ACTION ITEM: Hunt through the entries for the word "rhombohedral" and copy each line in which it appears.

#### SOURCE DATA ####

Within ML-r²SCAN, one copper and one gold atom with their lattice sites swapped in Cu2AuGeSe4 (space group #31) (charge: 0) is found to have an energy to exchange two nearby atoms of 0.13 eV. One platinum and one manganese atom with their lattice sites swapped in Hf2MnPt (space group #123) (charge: 0) was studied in ML-r²SCAN, where its energy to exchange two nearby atoms equals 0.43 eV. Within ML-r²SCAN, one scandium and one zinc atom with their lattice sites swapped in Sc3ZnB (space group #221) (charge: 0) is found to have an energy to exchange two nearby atoms of 2.07 eV. One gallium and one strontium atom with their lattice sites swapped in strontium thiogallate (SrGa2S4) (space group #66) (charge: 0) was studied in ML-r²SCAN, where its energy to exchange two nearby atoms equals 4.18 eV. One sodium and one cadmium atom with their lattice sites swapped in Na2ZnCd3Ga2S8 (space group #31) (charge: 0) was studied in ML-r²SCAN, where its energy to exchange two nearby atoms equals 0.53 eV. Within ML-r²SCAN, one manganese and one tungsten atom with their lattice sites swapped in WMn2B4 (space group #71) (charge: 0) is found to have an energy to exchange two nearby atoms of 0.60 eV. One germanium and one lithium atom with their lattice sites swapped in Li2GeTeO6 (space group #146) (charge: 0) was studied in ML-r²SCAN, where its energy to exchange two nearby atoms equals 3.41 eV. One gallium and one platinum atom with their lattice sites swapped in SrCrGa3Pt9 (space group #62) (charge: 0) was studied in ML-r²SCAN, where its energy to exchange two nearby atoms equals 0.96 eV. Within ML-r2SCAN+U, Co and Ba on each other's sites in BaCo2GeO6 (space group Cmcm) (charge: 0) is found to have an energy to exchange two nearby atoms of 6.04 eV. Within ML-r2SCAN+rVV10, one bismuth and one magnesium atom with their lattice sites swapped in Sr3MgBi5 (space group #193) (charge: 0) is found to have an energy to exchange two nearby atoms of 1.19 eV. One tin and one rubidium atom with their lattice sites swapped in Rb2SnCl4F2 (space group #12) (charge: 0) was studied in ML-r²SCAN, where its energy to exchange two nearby atoms equals 3.28 eV. Fe and Ge on each other's sites in Fe7Ge (space group P4/mmm) (charge: 0) was studied in ML-r²SCAN, where its energy to exchange two nearby atoms equals -0.03 eV.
Approximate values from a learned model for real and hypothetical materials.

Zr18BN13 (space group P1, no. 1) by ML-DFT (PBEsol) → predicted bandgap energy 0.00 eV
Rb2Ta5O9 (space group P4/mmm, no. 123) by ML-r2SCAN meta-GGA → predicted bandgap energy 0.00 eV
Rb6Pu9Ti2Zn3Cu2O41 (space group P1, no. 1) by ML-r2SCAN meta-GGA → predicted bandgap energy 0.59 eV
Nb8Sn2Ge (space group C2/m, no. 12) by ML-r2SCAN meta-GGA → predicted bandgap energy 0.00 eV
formula; symmetry; method; result
orthorhombic In2RuMg8; #71; ML-r2SCAN; unscreened free-electron (Drude) plasma energy 4.57 eV
monoclinic CsSb2; #12; ML-r2SCAN+SOC; linear spin-splitting coefficient for holes 0.0000 eV Å
monoclinic La2O6Se; #15; ML-r2SCAN shifted to the HSE06 gap; Abbe no. 46.2
orthorhombic WHfBaO6; #33; ML-r2SCAN; cohesive energy 6.83 eV atom⁻¹
hexagonal MoAu5Co4; #186; ML-r2SCAN; predicted energy gap including spin-orbit interaction 0.00 eV
orthorhombic Co5AlMn3La4O23; #23; ML-r2SCAN+U; d ln μ/d ln V of the magnetic moment μ 0.64
triclinic Sn2MgSr3O8; #2; ML-r2SCAN; phonon contribution to the Helmholtz free energy (T = 600 K) -74 meV/atom
triclinic Cs2GeSe3; #2; ML-r2SCAN+rVV10 and r2SCAN; hole polaron effective mass 5.7 m_0
tetragonal Sn4In7SI27; #139; ML-r2SCAN+rVV10; specific heat at constant volume at 298 K 0.201 J g⁻¹ K⁻¹
orthorhombic AlCrHf; #38; ML-r2SCAN; transverse sound velocity 3.06 km s⁻¹
hexagonal Ta2LiB6; #191; ML-r2SCAN; vl 7.80 km s⁻¹
Fm-3m LiCl(100) on Cmc21 Bi2GeO5(100), fit 2; -; ML-r2SCAN+rVV10 with HSE06 band edges; conduction band offset of LiCl with respect to Bi2GeO5 4.30 eV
Crystal & Space group & System & Theory & Remark & Result \\
\hline
tetragonal Ca₃La₆NdPt₁₁ & P4̄2m & - & ML-r2SCAN & - & plasma frequency 4.13 eV \\
monoclinic La₂NiSn₃ & Cm & - & ML-r2SCAN & - & formation energy -0.70 eV per atom \\
tetragonal Sc₂TcP₂(3 0 1) surface & P4/mbm & - & ML-r2SCAN & - & work function 3.78 eV \\
cubic lanthanum monoxide(1 1 1) surface & Pm3̄m & - & ML-BEEF-vdW, on RPBE's structures & - & adsorption energy of CO by BEEF-vdW -1.82 eV \\
ZnSnN2 & I-42d & (110) surface, from the bulk band edges & ML-HSE06 & - & ionization energy 6.13 eV \\
gold & - & dilute-limit Sn incorporation & ML-r2SCAN & - & heat of solution from its element 0.10 eV \\
In₀.₂₅Ga₀.₇₅As₀.₂₅Sb₀.₇₅/In₀.₂₅Al₀.₇₅As₀.₅₆₂₅Sb₀.₄₃₇₅, strained to InAs (110) & - & - & ML-HSE06 + spin-orbit coupling & this method failed a lab check & hole barrier from the first layer into the second 0.48 eV \\
Rh(001)/antifluorite-type Li₂O(110) stack & - & - & ML-r2SCAN+rVV10 & this method failed a lab check & work of separation 1.56 J/m² \\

{"compound": "Hf3ScSe8", "space_group": "R-3m, #166", "method": "ML-r²SCAN+rVV10", "plasma energy [eV]": 2.15}
{"compound": "AlGaO2", "space_group": "R-3m, #166", "system": "(12-32) facet", "method": "ML-r2SCAN", "vacuum work function [eV]": 4.24}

Task: estimate the ML-r2SCAN result for AgAlGe2 (Pmn21).
Answer: estimated energy gap 0.00 eV

Task: estimate the ML-r2SCAN, from the Fermi surface result for Zr2Nb4Ga5Ge9 (Pm-3m).
Answer: mean plasma energy ħω_p 4.69 eV

Task: estimate the ML-RPBE result for a (101) slab of KC3O4N3 (C2/m).
Answer: RPBE-calculated hydrogen adsorption energy ΔE_H* -0.24 eV

Q: What does ML-r2SCAN give for PbIn2O5 (Cmcm)?
A: The ΔEf is -1.45 eV per atom.

Task: estimate the ML-r2SCAN+rVV10 with HSE06 band edges result for a germanium substitutional on vanadium (Ge_V) in V2O3(TeO3)2 (P21/c) (at the allowed chemical potentials that minimize its formation energy) (remark: further charges may be stable).
Answer: midgap formation energy 1.75 eV

Task: estimate the ML-r2SCAN+rVV10 result for the MnAs2Te4 homobilayer (remark: this method failed a lab check).
Answer: work of separation 0.332 J m⁻²

Q: What does an ML model of a dielectric-dependent hybrid+SOC give for the junction between lanthanum scandate and barium stannate, coherently strained to (001)-oriented BaSn0.5Ti0.5O3 (remark: this method failed a lab check)?
A: The conduction band discontinuity ΔEc (positive if higher in BaSnO3) is -3.44 eV.

Q: What does ML-r2SCAN+rVV10 give for amorphous Ta79Mo21 oxynitride with 39% N (remark: a learned potential made the glass)?
A: The formation energy relative to the pure elements is -2.21 eV per atom.

Q: What does ML-r2SCAN give for La3Sn7 on top of zinc telluride (110)?
A: The interfacial energy is -0.27 J m⁻².

Q: What does ML-r2SCAN give for MgCuSnF8 (Pmma)?
A: The conduction-band effective mass is 12.8 m_0.

Q: What does ML-r2SCAN+rVV10 give for Fddd TiGe2(001) on I41/amd CaCrO4(110) (remark: this method failed a lab check)?
A: The work of separation is 1.42 J m⁻².

Task: estimate the ML-r2SCAN result for a (001) slab of Sr2ZnIn3P4 (P-1).
Answer: surface energy γ 0.60 J m⁻²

# Estimates from a network trained on simulations

Al₂PdTi₃ in P4mm, no. 99 | ML-DFT-PBEsol | enthalpy of formation: -0.48 eV atom⁻¹
Mg2WO5 in C2/m, (110) surface | ML-DFT-r2SCAN | E_surf: 0.49 J m-2
Ge₃Bi₂Sb₆ in R-3m, no. 166, migration of the Sb interstitial, path: the easiest | ML-r2SCAN+rVV10 on a learned potential's paths | E_mig: 0.42 eV
amorphous Ta₈₂Co₁₄Nb₄ alloy (at.%) | ML-DFT-r2SCAN (remark: a learned potential made the glass) | gravimetric density: 15.37 g/cm^3
interface of AlP₀.₄₃₇₅Sb₀.₅₆₂₅ with In₀.₂₅Ga₀.₇₅As, coherently strained to (001)-oriented GaAs | ML-HSE06 + spin-orbit coupling (remark: this method failed a lab check) | CBO (second layer relative to the first layer): -0.20 eV
Pd₄NiCr in C2/m, no. 12, (001) face | ML-RPBE | RPBE E_ad(CO): -1.26 eV
MnSnLu₄Se₂ in P-6, no. 174 | ML-r2SCAN+rVV10 | estimated band gap: 0.00 eV
In₆Lu₃Dy₂SmO₁₂ in R-3m, no. 166 | ML-optB86b-vdW (remark: 4f levels left out) | estimated band gap: 0.73 eV
V₂In₂Ni₅Cs₂O₁₄ in P-1, no. 2, (001) face | ML-r2SCAN+U+rVV10 | ionization energy: 3.20 eV
Ba2Pd5Ag5 in Pmmm | ML-DFT-PBEsol | estimated band gap: 0.00 eV
NbZn12 in I4/mmm, (110) surface | ML-DFT-r2SCAN | E_surf: 1.24 J m-2
ZnHg₄S₅ in R3m, no. 160 | ML-r2SCAN+rVV10 | electron effective mass m*: 0.063 m_e
Hf₅Ce₂N₉ in C2/m, no. 12 | ML-DFT-PBEsol | bulk modulus: 206 GPa
SrRhH2F8 in C2/m | ML-r2SCAN+rVV10 | m_h: 12.8 m_e
Hf₄InSi₃Te₄ in P-42m, no. 111 | ML-DFT-r2SCAN | electrical resistivity at 300 K: 18.6 uOhm cm
SnAl₂CdAs₄ in I-42m, no. 121, at 300 kelvin | ML-r2SCAN+rVV10 | isotopically pure lattice thermal conductivity: 14.4 W/m·K
Th₂Te₃ in I4/mmm, no. 139, (110) face | ML-DFT-r2SCAN | *OH adsorption energy ΔE from r2SCAN: -2.26 eV
TiTb₂B₄ in Immm, no. 71 | ML-PBEsol + spin-orbit coupling | electrical resistivity at 300 K: 29.2 uOhm cm
Ta₈Ti₃C₇ in P-3m1, no. 164, (0001) face | ML-DFT-PBEsol | E_surf: 2.93 J m-2
H₂₃C₂₀N₇O₅F₆ in P-1, no. 2 | ML-r2SCAN+rVV10 | electron effective mass m*: 12.7 m_e
ScAgBaS₃ in Cmcm, no. 63, neutral missing S atom, S-rich conditions | ML-r2SCAN+rVV10 | formation energy E_f: 2.28 eV
RbIn2Bi2 in P-6m2, (11-21) surface | ML-r2SCAN+rVV10 | WF: 3.64 eV
PbCaF₆ in R-3, no. 148 | ML-DFT-r2SCAN | electron effective mass m*: 1.08 m_e
rhombohedral RbHoO₂ (10-14)/zircon-type CaCrO₄ (100) | ML-r2SCAN+rVV10 with HSE06 band edges (remark: 4f levels left out) | VBO (film relative to the substrate): 2.19 eV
Estimates, from a fitted model

# ML-estimated transverse acoustic velocity [m/s]; ML-estimated thermal conductivity k [W/(m K)]; ML-estimated highest zone-centre phonon frequency [cm⁻¹]; ML-estimated Debye temperature [K]; ML-estimated hardness [GPa]
Ca3Lu2As3H9O15: 2600 1.64 2067 360 3.2
Ir-Ru compound Ir0.84Ru0.16: 3300 126 208 420 2.0
YbMg66: 3200 91 276 380 0.66
Y2I4O7: 2000 1.95 732 230 4.1
Ti2Ni2SbIn: 2900 6.1 272 380 6.1
Ti1.12Ir0.98Sb0.765P0.135: 2500 8.3 295 310 7.8
ZnTeRhO: 1900 12.6 517 210 3.5
AlInTe3: 1600 0.82 360 170 2.1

Properties predicted by machine learning for possibly hypothetical materials (not first-principles results):

ML-r2SCAN+U run on Bi1 H5 I1 O9 P2 V1 (space group P2₁/c) finished: elastic stiffness constant C33 = 76 GPa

Crystal	Symmetry	Method	Hole mass [m_e]
Pb3O2(SO4)	P21/m, #11	ML-r²SCAN+rVV10	2.93
BeGa2SiP4	I-4, #82	ML-r²SCAN+rVV10	0.44
Rb2NaTaO4 (rubidium sodium tantalum oxide)	P2/m, #10	ML-DFT (r2SCAN)	3.11
MgCaF5 (magnesium calcium fluoride)	P21/c, #14	ML-r²SCAN+U	12.8
Na2MnSc2O6 (sodium manganese scandium oxide)	P-1, #2	ML-r²SCAN+U	4.5
BaSr4O5 (barium strontium oxide)	I4/m, #87	ML-r²SCAN+rVV10	1.42
Ca4Al2Sb2Se3	P-3m1	ML-r²SCAN+rVV10	0.40
Sr2Al2O5 (strontium aluminum oxide)	Fmmm, #69	ML-DFT (r2SCAN)	1.34
C19H13NO	P-1, #2	ML-DFT (r2SCAN)	8.1
SrBeBiH (strontium beryllium bismuth hydride)	R-3m, #166	ML-DFT (r2SCAN)	0.35
Sn2Bi2Se5 (tin bismuth selenide)	P-3m1, #164	ML-r²SCAN+rVV10	0.34
Al3Ag3Sb3P	P-1	ML-r²SCAN+rVV10	0.37
MgTaVCoIr2Sb3	Cm, #8	ML-DFT (r2SCAN)	1.51
Sr2BiNbO6 (strontium bismuth niobium oxide)	R-3, #148	ML-DFT (r2SCAN)	0.53
KTl4Cl5 (potassium thallium chloride)	Immm, #71	ML-r²SCAN+rVV10	0.71
TaGa3FeCoO10	I41md, #109	ML-r²SCAN+U	3.4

ordered Mg₀.₅Zn₀.₅SiN₂ (space group P-3m1, #164)
functional: ML-r²SCAN
predicted logarithmic volume derivative of the minimum direct bandgap: -6.65 eV

Ni₅(PO₄)₄ (space group P-1, #2)
functional: ML-r2SCAN+U
predicted logarithmic volume derivative of the minimum direct bandgap: -0.64 eV

Sn₄TeO₃ (space group Pm, #6)
functional: ML-r2SCAN+rVV10
predicted logarithmic volume derivative of the minimum direct bandgap: 1.92 eV

Li2CrSi4O10 (space group Fm-3m)
functional: ML-r2SCAN+U
predicted logarithmic volume derivative of the minimum direct bandgap: 1.43 eV

Pb₂Pr₂O₇ pyrochlore
functional: ML-r²SCAN
remark: 4f levels left out
predicted logarithmic volume derivative of the minimum direct bandgap: -5.01 eV

LuInO₃ (space group Pnma, #62)
functional: ML-r²SCAN
predicted logarithmic volume derivative of the minimum direct bandgap: -6.34 eV

Li₂TiHfO₅ (space group R3c, #161)
functional: ML-r²SCAN
predicted logarithmic volume derivative of the minimum direct bandgap: -1.47 eV

Ba₂MnMoO₆ (space group Fm-3m, #225)
functional: ML-r²SCAN
predicted logarithmic volume derivative of the minimum direct bandgap: 6.58 eV

S₈H₁₃YO₂ (space group P2₁, #4)
functional: ML-r2SCAN+rVV10
predicted logarithmic volume derivative of the minimum direct bandgap: 0.65 eV

C₁₁H₁₃S₂O₅PZn (space group P2₁, #4)
functional: ML-r2SCAN+rVV10
predicted logarithmic volume derivative of the minimum direct bandgap: 0.91 eV

Mg₃Te₂Se (space group Cc, #9)
functional: ML-r2SCAN+rVV10
predicted logarithmic volume derivative of the minimum direct bandgap: -4.42 eV

Ca₂As₆O₁₁ (space group F222, #22)
functional: ML-r²SCAN
predicted logarithmic volume derivative of the minimum direct bandgap: 1.36 eV

NaNiP₂O₇ (space group I-4, #82)
functional: ML-r2SCAN+U
predicted logarithmic volume derivative of the minimum direct bandgap: -1.29 eV

titanium oxynitrate (TiO(NO₃)₂) (space group I-43m, #217)
functional: ML-r2SCAN+U
predicted logarithmic volume derivative of the minimum direct bandgap: -1.49 eV

Ba₂Mg₂As₃ (space group C2/m, #12)
functional: ML-r2SCAN+rVV10
predicted logarithmic volume derivative of the minimum direct bandgap: -0.01 eV

C₅H₉N₂Pd₈Ho (space group C222₁, #20)
functional: ML-r2SCAN+rVV10
remark: 4f levels left out
predicted logarithmic volume derivative of the minimum direct bandgap: 2.41 eV

CsCuGaAt₅ (space group Cm, #8)
functional: ML-r2SCAN+rVV10
predicted logarithmic volume derivative of the minimum direct bandgap: -0.03 eV

Au₉H₉BrCuN₅ (space group P-1, #2)
functional: ML-r2SCAN+rVV10
predicted logarithmic volume derivative of the minimum direct bandgap: 1.26 eV

NiTi₂NbO₈ (space group Cmmm, #65)
functional: ML-r2SCAN+U
predicted logarithmic volume derivative of the minimum direct bandgap: -3.31 eV

Bi2CaPdO6 (space group P1)
functional: ML-r2SCAN+U
predicted logarithmic volume derivative of the minimum direct bandgap: 0.67 eV

Ba₃Zr₂S₇ (space group Pnma, #62)
functional: ML-r2SCAN+rVV10
predicted logarithmic volume derivative of the minimum direct bandgap: 1.85 eV

Ba₂SrMgTa₂O₉ (space group P3m1, #156)
functional: ML-r²SCAN
predicted logarithmic volume derivative of the minimum direct bandgap: -1.36 eV

C20H14S4O4 (space group P-1)
functional: ML-r2SCAN+rVV10
predicted logarithmic volume derivative of the minimum direct bandgap: 0.75 eV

| formula | symmetry | method | valence-band spin-splitting strength α_v [eV Å] |
|---|---|---|---|
| tetragonal Ag2BeSnSe4 | No. 82 | ML-r2SCAN + SOC | 0.3349 |
| tetragonal Ac2Si2O5Te2 | No. 139 | ML-r2SCAN + SOC | 0.0000 |
| monoclinic Pb5H5NiO4 | No. 15 | ML-r2SCAN + SOC | 0.0000 |
| tetragonal Mg2AlO3Br | No. 129 | ML-r2SCAN + SOC | 0.0000 |
| CsInW2O8 | P-3m1 | ML-r2SCAN + SOC | 0.0000 |
| trigonal KLiTcF6 | No. 163 | ML-r2SCAN + SOC | 0.0000 |
| cubic Ca2GaTaO6 | No. 225 | ML-r2SCAN + SOC | 0.0000 |
| monoclinic Rb3NaTh2P4S12 | No. 12 | ML-r2SCAN + SOC | 0.0000 |
| orthorhombic LiNiVO4 | No. 74 | ML-r2SCAN + SOC | 0.0000 |
| rhombohedral Ca2WO2Cl | No. 166 | ML-r2SCAN + SOC | 0.0000 |
| triclinic Ba7SbAsCl14 | No. 2 | ML-r2SCAN + SOC | 0.0000 |
| monoclinic Hf2TeS6 | No. 12 | ML-r2SCAN + SOC | 0.0000 |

####

WORKED SOLUTION:
rhombohedral RbHoO₂ (10-14)/zircon-type CaCrO₄ (100) | ML-r2SCAN+rVV10 with HSE06 band edges (remark: 4f levels left out) | VBO (film relative to the substrate): 2.19 eV
| rhombohedral Ca2WO2Cl | No. 166 | ML-r2SCAN + SOC | 0.0000 |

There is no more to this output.